**Work instructions:** After checking the listing below, say how many of its lines contain the string "Lattice". Only the number is needed.

**Source data:**
===
Relaxed structures: Immm Na2PtO2(001) on Pnma YCrO3(001)

3 cells of Na2PtO2(001) on 1 of YCrO3(001), with [110] along [100]; the film is strained by +0.5% and −3.1% in the plane and +1.2% along its normal. The learned potential PET-MAD placed the film on the substrate, for up to three pairs of terminations. DFT then relaxed up to 6 Å on each side of the interface, with the rest of the substrate held and the rest of the film rigid, and the same atoms of each slab alone.

The interface (14 Cr, 24 Na, 66 O, 12 Pt and 14 Y atoms), relaxed in r2SCAN+rVV10:
130
Lattice="5.5269 0 0 0 7.5238 0 0 0 50.4" pbc="T T F"
O 1.85 0.173 7.006
O 1.851 3.59 7.003
O 0.123 5.643 7.41
Y 2.945 1.884 7.792
Y 2.452 5.644 7.81
Cr 0.182 3.793 7.905
Cr 0.181 7.495 7.907
O 5.232 1.882 8.075
O 3.908 4.142 8.863
O 3.91 7.143 8.864
O 1.081 4.106 9.577
O 1.082 7.176 9.575
O 2.55 1.881 9.937
Y 5.151 5.642 10.345
Cr 2.779 3.77 10.486
Cr 2.78 7.517 10.485
Y 0.353 1.881 10.57
O 2.974 5.643 11.037
O 4.425 0.43 11.515
O 4.425 3.331 11.516
O 1.667 0.408 12.102
O 1.667 3.354 12.102
O 0.196 5.643 12.552
Y 3.141 1.881 13.014
Cr 0 0 13.109
Cr 0 3.762 13.109
Y 2.386 5.643 13.205
O 5.331 1.881 13.666
O 3.859 4.17 14.117
O 3.859 7.116 14.117
O 1.096 4.17 14.715
O 1.096 7.116 14.715
O 2.567 1.881 15.166
Y 5.15 5.643 15.628
Cr 2.764 0 15.723
Cr 2.764 3.762 15.723
Y 0.377 1.881 15.818
O 2.96 5.643 16.28
O 4.431 0.408 16.731
O 4.431 3.354 16.731
O 1.667 0.408 17.328
O 1.667 3.354 17.328
O 0.196 5.643 17.779
Y 3.141 1.881 18.241
Cr 0 0 18.336
Cr 0 3.762 18.336
Y 2.386 5.643 18.431
O 5.331 1.881 18.893
O 3.847 7.128 19.313
O 3.863 4.165 19.361
O 1.091 4.16 19.942
O 1.1 7.099 19.924
O 2.561 1.898 20.398
Y 5.151 5.629 20.835
Cr 2.75 0.024 20.903
Cr 2.745 3.759 20.977
Y 0.389 1.965 21.076
O 2.954 5.661 21.425
O 4.454 0.406 21.816
O 4.425 3.409 21.961
O 1.671 0.382 22.544
O 1.585 3.383 22.578
O 0.153 5.647 23.096
Cr 5.402 0.02 23.373
Y 2.38 5.728 23.501
Y 3.112 1.846 23.627
Cr 5.278 3.793 23.661
O 5.377 1.877 23.999
O 3.824 7.222 24.32
O 3.479 4.045 24.364
Na 5.356 0.725 25.977
O 3.36 1.78 26.026
Na 1.962 3.395 25.95
O 5.503 4.155 25.993
Na 3.863 5.7 25.959
O 1.634 6.693 25.964
Pt 2.512 0.491 27.307
Pt 4.403 3 27.306
Pt 0.759 5.481 27.33
O 3.419 1.773 28.635
O 5.327 4.231 28.66
O 1.599 6.771 28.672
Na 5.263 0.48 29.044
Na 1.588 2.968 29.046
Na 3.439 5.476 29.035
Na 2.518 0.484 30.392
Na 4.365 2.994 30.393
Na 0.683 5.501 30.398
O 0.668 1.725 30.758
O 2.516 4.232 30.757
O 4.354 6.742 30.754
Pt 5.274 0.473 32.082
Pt 1.59 2.981 32.082
Pt 3.432 5.489 32.082
O 0.666 1.728 33.417
O 2.509 4.236 33.417
O 4.351 6.744 33.417
Na 2.509 0.474 33.751
Na 4.351 2.982 33.751
Na 0.666 5.49 33.751
Na 5.273 0.474 35.148
Na 1.588 2.982 35.148
Na 3.43 5.49 35.148
O 3.429 1.727 35.483
O 5.272 4.235 35.483
O 1.587 6.743 35.483
Pt 2.511 0.473 36.816
Pt 4.353 2.981 36.816
Pt 0.669 5.489 36.816
O 3.43 1.728 38.15
O 5.272 4.236 38.15
O 1.587 6.744 38.15
Na 5.274 0.475 38.512
Na 1.589 2.983 38.512
Na 3.431 5.491 38.512
Na 2.506 0.472 39.874
Na 4.348 2.98 39.874
Na 0.664 5.488 39.874
O 0.667 1.732 40.264
O 2.509 4.24 40.264
O 4.351 6.748 40.264
Pt 5.279 0.474 41.602
Pt 1.595 2.982 41.602
Pt 3.437 5.489 41.602
O 0.675 1.725 42.916
O 2.517 4.233 42.916
O 4.36 6.741 42.916
Na 2.509 0.459 43.103
Na 4.352 2.967 43.103
Na 0.667 5.475 43.103

The strained slab of Immm Na2PtO2(001) alone (24 Na, 24 O and 12 Pt atoms), relaxed in r2SCAN+rVV10:
60
Lattice="5.5269 0 0 0 7.5238 0 0 0 30.72" pbc="T T F"
Na 5.221 0.514 6.734
Na 1.536 3.022 6.73
Na 3.379 5.53 6.731
O 3.392 1.788 6.9
O 5.235 4.296 6.9
O 1.55 6.804 6.9
Pt 2.473 0.533 8.22
Pt 4.315 3.041 8.22
Pt 0.63 5.549 8.22
O 3.395 1.786 9.56
O 5.237 4.294 9.56
O 1.552 6.802 9.56
Na 5.237 0.533 9.944
Na 1.552 3.04 9.943
Na 3.394 5.548 9.943
Na 2.473 0.533 11.3
Na 4.316 3.041 11.3
Na 0.631 5.549 11.3
O 0.631 1.786 11.663
O 2.473 4.294 11.663
O 4.316 6.802 11.663
Pt 5.236 0.533 12.99
Pt 1.551 3.041 12.99
Pt 3.393 5.549 12.99
O 0.627 1.787 14.324
O 2.47 4.295 14.324
O 4.312 6.803 14.324
Na 2.47 0.533 14.659
Na 4.312 3.042 14.659
Na 0.628 5.549 14.659
Na 5.234 0.533 16.055
Na 1.549 3.041 16.055
Na 3.392 5.549 16.055
O 3.391 1.787 16.39
O 5.233 4.295 16.39
O 1.548 6.803 16.39
Pt 2.472 0.533 17.723
Pt 4.315 3.041 17.723
Pt 0.63 5.549 17.723
O 3.391 1.787 19.058
O 5.233 4.295 19.058
O 1.549 6.803 19.058
Na 5.235 0.535 19.419
Na 1.55 3.043 19.419
Na 3.393 5.551 19.419
Na 2.467 0.531 20.781
Na 4.31 3.039 20.781
Na 0.625 5.547 20.781
O 0.628 1.792 21.172
O 2.47 4.3 21.172
O 4.313 6.808 21.172
Pt 5.241 0.533 22.51
Pt 1.556 3.041 22.51
Pt 3.398 5.549 22.51
O 0.636 1.785 23.823
O 2.479 4.293 23.823
O 4.321 6.8 23.823
Na 2.471 0.519 24.011
Na 4.313 3.027 24.011
Na 0.628 5.535 24.011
===
**Final answer:** 2